**Action item**
"Density of states at" appears in one line of the records below. Output that line and each one after it, exactly, through the last line.

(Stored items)
Computed properties of Ag2CuSiTe4 (I-42m)

Ag2CuSiTe4 was built from Ag2CdSiTe4 (I-42m; itself a constructed crystal) by replacing Cd by Cu.

Method
Our DFT code relaxed the cell in r2SCAN, with our DFT code's soft PAW datasets, plane waves to 500 eV, Gaussian smearing of 0.1 eV. A copy was also relaxed with the hybrid HSE06 (our DFT code), PBEsol (our DFT code) and the machine-learned potential MACE-MPA-0.

Computing times, on virtual CPUs of a shared AMD EPYC server
Method | k-points | One run
r2SCAN (our DFT code) | 8×8×8 | 3 min on 1 CPU
PBEsol (our DFT code) | 8×8×8 | 2 min on 1 CPU
TM (VASP) | 8×8×8 | not given
r2SCAN+SOC (our DFT code) | 8×8×8 | 4.5 min on 2 CPUs
HSE06 (our DFT code) | 8×8×8 | 2.2 min on 16 CPUs
MACE-MPA-0 | n/a | under 1 s on 1 CPU
One run is the wall time to compute the 8-atom cell from scratch, at fixed geometry with those k-points, plus any analysis of its bands, orbitals and charges, which differs between methods.

HSE06 tends to make a metal's bands too wide and its moments too large, so a GGA is often nearer to measurement. The density of states is a broadened average over interpolated bands, and can be 20% or more from the value at the Fermi level itself.

Structure
The crystal is tetragonal (I-42m). Its primitive cell in JSON:
{"lattice_angstrom": [[-2.9686, 2.9686, 6.5134], [2.9686, -2.9686, 6.5134], [2.9686, 2.9686, -6.5134]], "species": ["Si", "Ag", "Ag", "Cu", "Te", "Te", "Te", "Te"], "fractional": [[0.5, 0.5, 0.0], [0.25, 0.75, 0.5], [0.75, 0.25, 0.5], [0.0, 0.0, 0.0], [0.1385, 0.6355, 0.0], [0.3645, 0.3645, 0.503], [0.6355, 0.1385, 0.0], [0.8615, 0.8615, 0.497]]}

Stability
At 0 K, r2SCAN finds no imaginary vibration at the zone centre.

Properties
Property | r2SCAN | HSE06 | PBEsol | MACE-MPA-0
Formation energy (eV/atom) | −0.093 | −0.138 | −0.022 | −0.101
Volume per atom (Å³) | 28.70 | 28.89 | 27.79 | 29.82
Bulk modulus (GPa) | n/a | n/a | n/a | 40
Density of states at E_F (states/eV per atom) | 0.50 | 0.43 | 0.47 | n/a
Highest phonon at Γ (cm⁻¹) | 320 | n/a | 319 | 302

It has no band gap in r2SCAN, and the states at the Fermi level are mainly Te p. It has none in HSE06 either.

**Solution for this problem**
Density of states at E_F (states/eV per atom) | 0.50 | 0.43 | 0.47 | n/a
Highest phonon at Γ (cm⁻¹) | 320 | n/a | 319 | 302

It has no band gap in r2SCAN, and the states at the Fermi level are mainly Te p. It has none in HSE06 either.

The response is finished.